● **Exercise**
Wherever the string "method" appears in the entries below, return the line that holds it.

● **Source records**

Machine-learning estimates for real and hypothetical materials (not first-principles results):

ML-DFT-r2SCAN predicts that Cs2TaPt3O12 in R-3m has a formation energy with spin-orbit coupling of -1.35 eV/atom.
ML-DFT-r2SCAN predicts that dysprosium oxychloride in No. 14 (at T = 300 K) has a median lifetime (heat carriers) of 6.7 ps.
ML-r²SCAN shifted to the HSE06 gap gives K2Pd(IO2)4 in Pna21 an onset of direct absorption at 10 per μm of 4.13 eV.
ML-DFT-r2SCAN gives Ag7Au2 in P-31m a width of hyperbolic range of 0.000 eV.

Task: estimate the ML-r2SCAN meta-GGA result for In2Cu5SiSnAu5 in P4/mmm.
Answer: bulk modulus 116 GPa

Task: estimate the ML-r2SCAN meta-GGA result for a-SiO2/a-HfO2 (oxide layer: 75% Ce + 25% Sn) (remark: a learned potential made the glass; this method failed a lab check; the HfO2 is largely crystalline).
Answer: threshold shift -0.42 V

| Formula | Symmetry | Functional | Direct absorption coefficient at 589 nm [per μm] |
|---|---|---|---|
| Li12SiGeTeSe | P-1 | ML-r²SCAN+rVV10 shifted to the HSE06 gap | 2.1 |
| Ag2MoF7 | C2/c, #15 | ML-r²SCAN shifted to the HSE06 gap | 2.3 |
| Pb2W3MoO12 | C2/m | ML-r²SCAN+U shifted to the HSE06 gap | 7.0 |
| Cs2LiYTlIn2I9 | Cmcm, #63 | ML-r²SCAN shifted to the HSE06 gap + SOC | 0.0 |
Values estimated by a neural network for known or invented materials (not first-principles results)

crystal	space group	theory	effective mass of holes [m_0]
C8HN4O2Rb	#14	ML-r²SCAN+rVV10	5
HgMg5S6	#12	ML-r2SCAN	0.9
Tl2HfW3O12	C2	ML-r2SCAN	4
Si6H18Y4O4	P21/c	ML-r²SCAN+rVV10	2.5
SnSrMg2S4	#74	ML-r²SCAN+rVV10	0.6
Sr2CaAg3Br9	P-1	ML-r²SCAN+rVV10	2.5
CeSr2Te4	#55	ML-r²SCAN+rVV10	1.4
GaOF	P21/c	ML-r²SCAN+U	4
(C4H10O2N)Cl·H2O	P1	ML-r²SCAN+rVV10	10
C7H5BrCl2O2	P-1	ML-r²SCAN+rVV10	6
MgLiCsH4	#4	ML-r2SCAN	1.9
Ba2Te2Cl9F3	#4	ML-r²SCAN+rVV10	4
C6H14ClEuN10O7	#2	ML-r²SCAN+rVV10	14
Au2MgF8	#12	ML-r²SCAN+rVV10	4
SnHgLi2Se3S	#8	ML-HSE06+SOC	0.8
C12H10Cl2N6O8	P-1	ML-r²SCAN+rVV10	8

Values estimated by a neural network for known or invented materials (not calculations)

Crystal; Symmetry; Theory; Result
CuNi6Au (131); C2/m; ML-r2SCAN meta-GGA; ΔE_S* (r2SCAN) -2.08 eV
Cr2VRu (110); Fm-3m; an ML model of the study of adsorption in HSE06 (starting from r²SCAN's structures); HSE06 adsorption energy of H -0.99 eV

| formula | space group | method | mean longitudinal optical phonon energy [meV] |
|---|---|---|---|
| tetragonal Al$_2$TeS$_4$ | I4/m | ML-DFT-r2SCAN | 35.2 |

Properties predicted by machine learning (not calculations):

## WNdN3 (Pna21, no. 33)
ML-DFT (r2SCAN) results
remark: 4f levels left out
predicted energy gap: 1.29 eV

## NpRbCs2Te2Se6 (P-1, no. 2)
ML-r²SCAN+rVV10 results
predicted energy gap: 0.77 eV

## Y3Al7Ga2As6N6 (P21/c)
ML-DFT (r2SCAN) results
predicted energy gap: 1.21 eV

## Ca4MgGa2 (R-3m)
ML-DFT (r2SCAN) results
predicted energy gap: 0.00 eV

## Sn2Ga3Zn3 (P4/mmm, no. 123)
ML-DFT (r2SCAN) results
predicted energy gap: 0.00 eV

## V11Ta2 (R-3m, no. 166)
ML-DFT (r2SCAN) results
predicted energy gap: 0.00 eV

## Ta2Ca3Se7 (Cm, no. 8)
ML-r²SCAN+U results
predicted energy gap: 0.00 eV

## Pt5Ni5La2 (I4mm, no. 107)
ML-DFT (r2SCAN) results
predicted energy gap: 0.00 eV

## BaYGe2 (P21/m)
ML-DFT (r2SCAN) results
predicted energy gap: 0.00 eV

## Ti3S4F (P63/mmc)
ML-r²SCAN+rVV10 results
predicted energy gap: 0.00 eV

## MgZnS2 (Cmmm)
ML-r²SCAN+rVV10 results
predicted energy gap: 3.13 eV

## CeAgTiZr (P4mm, no. 99)
ML-DFT (r2SCAN) results
predicted energy gap: 0.00 eV

## Yb3Ge8 (Immm, no. 71)
ML-DFT (r2SCAN) results
predicted energy gap: 0.00 eV

## V5Cu2O11 (P-1, no. 2)
ML-r²SCAN+U results
predicted energy gap: 0.09 eV

## Sn2Cu5Sc (P4/mmm, no. 123)
ML-DFT (r2SCAN) results
predicted energy gap: 0.00 eV

## ZrAlZn2 (F-43m)
ML-DFT (r2SCAN) results
predicted energy gap: 0.00 eV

● **The answer**
Task: estimate the ML-r2SCAN meta-GGA result for a-SiO2/a-HfO2 (oxide layer: 75% Ce + 25% Sn) (remark: a learned potential made the glass; this method failed a lab check; the HfO2 is largely crystalline).
| formula | space group | method | mean longitudinal optical phonon energy [meV] |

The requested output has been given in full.